Print each line of the listing once more, precisely as given.

========

DFT results

## ordered Ta$_{0.5}$Nb$_{0.5}$Pd$_{2}$ (space group Cmmm)
MS-B86bl results
remark: doubtful: it includes the strain energy of another functional's geometry
alloy formation enthalpy from the I4/mmm parent compounds TaPd$_{2}$ and NbPd$_{2}$: -0.543 meV atom⁻¹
Computed values

[r2SCAN] Ti2Cu4Zn (#71): enthalpy of formation = -0.08 eV per atom
[r2SCAN] Mg2Fe3Sn (#166): enthalpy of formation = 0.10 eV per atom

========

● **YOUR RESPONSE**
DFT results

## ordered Ta$_{0.5}$Nb$_{0.5}$Pd$_{2}$ (space group Cmmm)
MS-B86bl results
remark: doubtful: it includes the strain energy of another functional's geometry
alloy formation enthalpy from the I4/mmm parent compounds TaPd$_{2}$ and NbPd$_{2}$: -0.543 meV atom⁻¹
Computed values

[r2SCAN] Ti2Cu4Zn (#71): enthalpy of formation = -0.08 eV per atom
[r2SCAN] Mg2Fe3Sn (#166): enthalpy of formation = 0.10 eV per atom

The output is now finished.